* Work request
Within the entries below, the lines from the one with "Ir 1.405 10.347 11.451" through the one with "O 0.308 9.517 17.18" are to be set down exactly, both ends kept.

* Supplied records
####################

Relaxed structures from a DFT study of CCHCHCC(C)O adsorbed on Ir(211)

They can include metastable forms and reference structures, such as a clean host or a free molecule. Learned potentials proposed many of the starting structures, and made any amorphous part.

A slab (C6H2Ir72O), relaxed in rev-vdW-DF2 with the first 36 atoms held:
81
Lattice="10.5678 0 0 -2.1136 10.3543 0 0 0 25" pbc="T T F"
Ir 9.511 0.863 6
Ir 7.397 2.589 6
Ir 5.284 4.314 6
Ir 3.17 6.04 6
Ir 1.057 7.766 6
Ir -1.057 9.492 6
Ir 3.523 0 6.788
Ir 1.409 1.726 6.788
Ir -0.705 3.451 6.788
Ir 7.75 5.177 6.788
Ir 5.636 6.903 6.788
Ir 3.523 8.629 6.788
Ir 5.988 0.863 7.575
Ir 3.875 2.589 7.575
Ir 1.761 4.314 7.575
Ir -0.352 6.04 7.575
Ir 8.102 7.766 7.575
Ir 5.988 9.492 7.575
Ir 0 0 8.363
Ir 8.454 1.726 8.363
Ir 6.341 3.451 8.363
Ir 4.227 5.177 8.363
Ir 2.114 6.903 8.363
Ir 0 8.629 8.363
Ir 2.466 0.863 9.151
Ir 0.352 2.589 9.151
Ir 8.806 4.314 9.151
Ir 6.693 6.04 9.151
Ir 4.579 7.766 9.151
Ir 2.466 9.492 9.151
Ir 7.045 0 9.938
Ir 4.932 1.726 9.938
Ir 2.818 3.451 9.938
Ir 0.705 5.177 9.938
Ir -1.409 6.903 9.938
Ir 7.045 8.629 9.938
Ir 9.491 0.847 10.71
Ir 7.393 2.58 10.709
Ir 5.272 4.299 10.712
Ir 3.158 6.015 10.707
Ir 1.056 7.755 10.712
Ir -1.074 9.486 10.705
Ir 1.39 1.696 11.475
Ir 9.849 3.437 11.483
Ir 7.735 5.159 11.468
Ir 5.623 6.871 11.458
Ir 3.502 8.615 11.458
Ir 1.403 10.349 11.451
Ir 5.991 0.872 12.243
Ir -0.348 6.048 12.244
Ir 3.882 2.592 12.258
Ir 1.745 4.335 12.302
Ir 8.121 7.751 12.276
Ir 6.007 9.495 12.257
Ir 10.536 0.005 13.107
Ir 4.22 5.166 13.138
Ir 2.154 6.883 13.088
Ir -0.03 8.594 13.087
Ir 8.459 1.722 13.164
Ir 6.331 3.448 13.167
Ir 0.376 2.551 13.788
Ir 8.727 4.216 13.84
Ir 6.641 6.029 13.761
Ir 4.58 7.761 13.783
Ir 2.45 0.85 13.92
Ir 2.519 9.461 13.86
Ir 4.927 1.703 14.516
Ir 2.801 3.361 14.514
Ir 6.987 8.555 14.51
Ir 4.904 10.289 14.502
Ir 0.819 5.173 14.631
Ir 9.097 6.947 14.63
C 0.726 9.4 14.782
C 9.381 5.117 15.46
C 0.037 7.254 15.918
C 0.573 8.652 16.075
C -0.228 4.943 16.52
C 0.522 6.157 16.693
H -0.095 4.036 17.109
O 0.802 9.119 17.18
H 1.351 6.258 17.397

A slab (C6H2Ir72O), relaxed in rev-vdW-DF2 with the first 36 atoms held:
81
Lattice="10.5678 0 0 -2.1136 10.3543 0 0 0 25" pbc="T T F"
Ir 9.511 0.863 6
Ir 7.397 2.589 6
Ir 5.284 4.314 6
Ir 3.17 6.04 6
Ir 1.057 7.766 6
Ir -1.057 9.492 6
Ir 3.523 0 6.788
Ir 1.409 1.726 6.788
Ir -0.705 3.451 6.788
Ir 7.75 5.177 6.788
Ir 5.636 6.903 6.788
Ir 3.523 8.629 6.788
Ir 5.988 0.863 7.575
Ir 3.875 2.589 7.575
Ir 1.761 4.314 7.575
Ir -0.352 6.04 7.575
Ir 8.102 7.766 7.575
Ir 5.988 9.492 7.575
Ir 0 0 8.363
Ir 8.454 1.726 8.363
Ir 6.341 3.451 8.363
Ir 4.227 5.177 8.363
Ir 2.114 6.903 8.363
Ir 0 8.629 8.363
Ir 2.466 0.863 9.151
Ir 0.352 2.589 9.151
Ir 8.806 4.314 9.151
Ir 6.693 6.04 9.151
Ir 4.579 7.766 9.151
Ir 2.466 9.492 9.151
Ir 7.045 0 9.938
Ir 4.932 1.726 9.938
Ir 2.818 3.451 9.938
Ir 0.705 5.177 9.938
Ir -1.409 6.903 9.938
Ir 7.045 8.629 9.938
Ir 9.489 0.846 10.707
Ir 7.384 2.574 10.712
Ir 5.276 4.308 10.709
Ir 3.158 6.017 10.71
Ir 1.055 7.748 10.705
Ir -1.067 9.488 10.712
Ir 1.399 1.703 11.458
Ir 9.834 3.432 11.458
Ir 7.735 5.16 11.468
Ir 5.625 6.886 11.483
Ir 3.497 8.604 11.475
Ir 1.405 10.347 11.451
Ir 3.883 2.593 12.243
Ir 8.109 7.772 12.244
Ir 5.99 0.87 12.257
Ir 1.761 4.333 12.257
Ir -0.371 6.057 12.276
Ir 6.013 9.48 12.302
Ir 10.54 0.036 13.088
Ir 8.445 1.716 13.138
Ir 2.125 6.873 13.107
Ir -0.028 8.592 13.086
Ir 6.339 3.441 13.167
Ir 4.222 5.181 13.164
Ir 0.348 2.589 13.783
Ir 8.806 4.261 13.761
Ir 6.611 5.942 13.838
Ir 4.537 7.782 13.787
Ir 2.425 0.909 13.859
Ir 2.454 9.473 13.922
Ir 4.91 1.717 14.516
Ir 2.759 3.411 14.502
Ir 0.644 5.107 14.51
Ir 4.845 10.319 14.513
Ir -1.355 6.851 14.632
Ir 7.017 8.74 14.631
C 0.606 9.493 14.783
C 7.362 6.759 15.459
C -1.364 8.393 15.918
C -0.101 9.197 16.075
C 6.994 7.662 16.519
C 8.03 8.643 16.695
H 6.076 7.607 17.104
O 0.308 9.517 17.18
H 7.959 9.471 17.403

A slab (C6H2Ir72O), relaxed in rev-vdW-DF2 with the first 36 atoms held:
81
Lattice="10.5678 0 0 -2.1136 10.3543 0 0 0 25" pbc="T T F"
Ir 9.511 0.863 6
Ir 7.397 2.589 6
Ir 5.284 4.314 6
Ir 3.17 6.04 6
Ir 1.057 7.766 6
Ir -1.057 9.492 6
Ir 3.523 0 6.788
Ir 1.409 1.726 6.788
Ir -0.705 3.451 6.788
Ir 7.75 5.177 6.788
Ir 5.636 6.903 6.788
Ir 3.523 8.629 6.788
Ir 5.988 0.863 7.575
Ir 3.875 2.589 7.575
Ir 1.761 4.314 7.575
Ir -0.352 6.04 7.575
Ir 8.102 7.766 7.575
Ir 5.988 9.492 7.575
Ir 0 0 8.363
Ir 8.454 1.726 8.363
Ir 6.341 3.451 8.363
Ir 4.227 5.177 8.363
Ir 2.114 6.903 8.363
Ir 0 8.629 8.363
Ir 2.466 0.863 9.151
Ir 0.352 2.589 9.151
Ir 8.806 4.314 9.151
Ir 6.693 6.04 9.151
Ir 4.579 7.766 9.151
Ir 2.466 9.492 9.151
Ir 7.045 0 9.938
Ir 4.932 1.726 9.938
Ir 2.818 3.451 9.938
Ir 0.705 5.177 9.938
Ir -1.409 6.903 9.938
Ir 7.045 8.629 9.938
Ir 9.499 0.852 10.718
Ir 7.385 2.576 10.712
Ir 5.268 4.303 10.715
Ir 3.152 6.022 10.717
Ir 1.042 7.75 10.708
Ir -1.067 9.48 10.716
Ir 1.393 1.704 11.453
Ir 9.83 3.425 11.477
Ir 7.727 5.153 11.497
Ir 5.624 6.892 11.459
Ir 3.499 8.595 11.458
Ir 1.39 10.332 11.461
Ir 5.98 0.847 12.213
Ir 8.105 7.783 12.246
Ir 5.985 9.48 12.242
Ir 3.879 2.585 12.254
Ir 1.765 4.321 12.262
Ir -0.363 6.044 12.262
Ir 4.237 5.167 13.145
Ir 2.101 6.908 13.139
Ir -0.001 8.642 13.136
Ir 8.429 10.352 13.14
Ir 8.45 1.747 13.197
Ir 6.355 3.449 13.188
Ir 2.437 0.844 13.776
Ir 0.382 2.568 13.782
Ir 6.63 6.009 13.835
Ir 4.516 7.736 13.756
Ir 2.449 9.477 13.78
Ir 8.832 4.332 13.878
Ir 4.9 1.662 14.511
Ir 2.781 3.368 14.502
Ir 0.726 5.1 14.512
Ir 4.889 10.293 14.511
Ir -1.308 6.901 14.566
Ir 6.95 8.639 14.567
C 6.982 2.04 14.772
C 7.426 6.935 15.463
C 8.164 4.019 15.764
C 7.602 2.655 16.003
C 8.219 6.375 16.522
C 8.145 4.943 16.768
O 7.629 2.074 17.076
H 8.467 7.033 17.362
H 7.954 4.604 17.795

A slab (C6H2Ir72O), relaxed in rev-vdW-DF2 with the first 36 atoms held:
81
Lattice="10.5678 0 0 -2.1136 10.3543 0 0 0 25" pbc="T T F"
Ir 9.511 0.863 6
Ir 7.397 2.589 6
Ir 5.284 4.314 6
Ir 3.17 6.04 6
Ir 1.057 7.766 6
Ir -1.057 9.492 6
Ir 3.523 0 6.788
Ir 1.409 1.726 6.788
Ir -0.705 3.451 6.788
Ir 7.75 5.177 6.788
Ir 5.636 6.903 6.788
Ir 3.523 8.629 6.788
Ir 5.988 0.863 7.575
Ir 3.875 2.589 7.575
Ir 1.761 4.314 7.575
Ir -0.352 6.04 7.575
Ir 8.102 7.766 7.575
Ir 5.988 9.492 7.575
Ir 0 0 8.363
Ir 8.454 1.726 8.363
Ir 6.341 3.451 8.363
Ir 4.227 5.177 8.363
Ir 2.114 6.903 8.363
Ir 0 8.629 8.363
Ir 2.466 0.863 9.151
Ir 0.352 2.589 9.151
Ir 8.806 4.314 9.151
Ir 6.693 6.04 9.151
Ir 4.579 7.766 9.151
Ir 2.466 9.492 9.151
Ir 7.045 0 9.938
Ir 4.932 1.726 9.938
Ir 2.818 3.451 9.938
Ir 0.705 5.177 9.938
Ir -1.409 6.903 9.938
Ir 7.045 8.629 9.938
Ir 9.497 0.848 10.711
Ir 7.399 2.59 10.702
Ir 5.276 4.295 10.718
Ir 3.164 6.014 10.711
Ir 1.052 7.757 10.725
Ir -1.069 9.479 10.699
Ir 1.391 1.702 11.448
Ir 9.843 3.439 11.478
Ir 7.734 5.157 11.499
Ir 5.626 6.869 11.474
Ir 3.503 8.602 11.474
Ir 1.408 10.339 11.451
Ir 6.004 0.881 12.237
Ir 8.117 7.779 12.226
Ir 3.875 2.597 12.258
Ir 1.752 4.348 12.281
Ir -0.363 6.043 12.253
Ir 5.986 9.498 12.252
Ir 8.464 1.705 13.135
Ir 6.323 3.41 13.127
Ir 4.234 5.178 13.123
Ir -2.087 10.333 13.119
Ir 2.126 6.86 13.245
Ir 0.022 8.63 13.209
Ir 0.356 2.518 13.749
Ir 2.452 0.874 13.782
Ir 4.631 7.739 13.791
Ir 8.805 4.202 13.865
Ir 6.639 5.96 13.938
Ir 2.483 9.49 13.906
Ir 4.863 1.659 14.501
Ir 2.765 3.367 14.504
Ir 6.969 8.638 14.501
Ir 4.881 10.297 14.5
Ir 0.706 5.008 14.6
Ir 8.977 7.053 14.567
C 1.321 8.07 14.692
C 8 5.502 15.361
C -0.146 6.456 15.863
C 0.959 7.462 16.04
C 8.798 4.63 16.154
C -0.427 5.179 16.489
H 8.407 3.758 16.686
O 1.511 7.741 17.086
H 0.117 4.799 17.358

A slab (C6H2Ir72O), relaxed in rev-vdW-DF2 with the first 36 atoms held:
81
Lattice="10.5678 0 0 -2.1136 10.3543 0 0 0 25" pbc="T T F"
Ir 9.511 0.863 6
Ir 7.397 2.589 6
Ir 5.284 4.314 6
Ir 3.17 6.04 6
Ir 1.057 7.766 6
Ir -1.057 9.492 6
Ir 3.523 0 6.788
Ir 1.409 1.726 6.788
Ir -0.705 3.451 6.788
Ir 7.75 5.177 6.788
Ir 5.636 6.903 6.788
Ir 3.523 8.629 6.788
Ir 5.988 0.863 7.575
Ir 3.875 2.589 7.575
Ir 1.761 4.314 7.575
Ir -0.352 6.04 7.575
Ir 8.102 7.766 7.575
Ir 5.988 9.492 7.575
Ir 0 0 8.363
Ir 8.454 1.726 8.363
Ir 6.341 3.451 8.363
Ir 4.227 5.177 8.363
Ir 2.114 6.903 8.363
Ir 0 8.629 8.363
Ir 2.466 0.863 9.151
Ir 0.352 2.589 9.151
Ir 8.806 4.314 9.151
Ir 6.693 6.04 9.151
Ir 4.579 7.766 9.151
Ir 2.466 9.492 9.151
Ir 7.045 0 9.938
Ir 4.932 1.726 9.938
Ir 2.818 3.451 9.938
Ir 0.705 5.177 9.938
Ir -1.409 6.903 9.938
Ir 7.045 8.629 9.938
Ir 9.496 0.849 10.712
Ir 7.377 2.574 10.716
Ir 5.269 4.298 10.719
Ir 3.158 6.027 10.713
Ir 1.044 7.752 10.715
Ir -1.073 9.474 10.708
Ir 1.386 1.699 11.462
Ir 9.833 3.427 11.467
Ir 7.727 5.162 11.456
Ir 5.604 6.878 11.486
Ir 3.509 8.596 11.488
Ir 1.397 10.333 11.452
Ir 1.75 4.303 12.213
Ir 6.005 0.861 12.28
Ir 3.879 2.588 12.26
Ir -0.354 6.048 12.259
Ir 8.098 7.772 12.251
Ir 5.995 9.489 12.255
Ir 0.008 0.011 13.116
Ir 8.456 1.737 13.129
Ir 6.324 3.463 13.131
Ir 0.002 8.622 13.122
Ir 4.229 5.213 13.22
Ir 2.131 6.909 13.178
Ir 2.438 0.833 13.772
Ir 0.335 2.578 13.778
Ir 8.772 4.301 13.779
Ir 6.717 6.021 13.786
Ir 2.416 9.527 13.781
Ir 4.585 7.799 13.88
Ir 4.833 1.685 14.505
Ir 2.765 3.404 14.511
Ir 0.658 5.122 14.506
Ir 9.11 6.831 14.496
Ir 6.965 0.051 14.603
Ir 7.126 8.601 14.599
C 2.733 5.513 14.768
C 3.989 7.45 15.783
C 6.096 9.439 15.895
C 3.22 6.193 16.018
C 4.956 9.528 16.724
C 4.118 8.347 16.813
O 2.986 5.736 17.129
H 4.938 10.255 17.541
H 3.599 8.149 17.759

####################

* Solution below
Ir 1.405 10.347 11.451
Ir 3.883 2.593 12.243
Ir 8.109 7.772 12.244
Ir 5.99 0.87 12.257
Ir 1.761 4.333 12.257
Ir -0.371 6.057 12.276
Ir 6.013 9.48 12.302
Ir 10.54 0.036 13.088
Ir 8.445 1.716 13.138
Ir 2.125 6.873 13.107
Ir -0.028 8.592 13.086
Ir 6.339 3.441 13.167
Ir 4.222 5.181 13.164
Ir 0.348 2.589 13.783
Ir 8.806 4.261 13.761
Ir 6.611 5.942 13.838
Ir 4.537 7.782 13.787
Ir 2.425 0.909 13.859
Ir 2.454 9.473 13.922
Ir 4.91 1.717 14.516
Ir 2.759 3.411 14.502
Ir 0.644 5.107 14.51
Ir 4.845 10.319 14.513
Ir -1.355 6.851 14.632
Ir 7.017 8.74 14.631
C 0.606 9.493 14.783
C 7.362 6.759 15.459
C -1.364 8.393 15.918
C -0.101 9.197 16.075
C 6.994 7.662 16.519
C 8.03 8.643 16.695
H 6.076 7.607 17.104
O 0.308 9.517 17.18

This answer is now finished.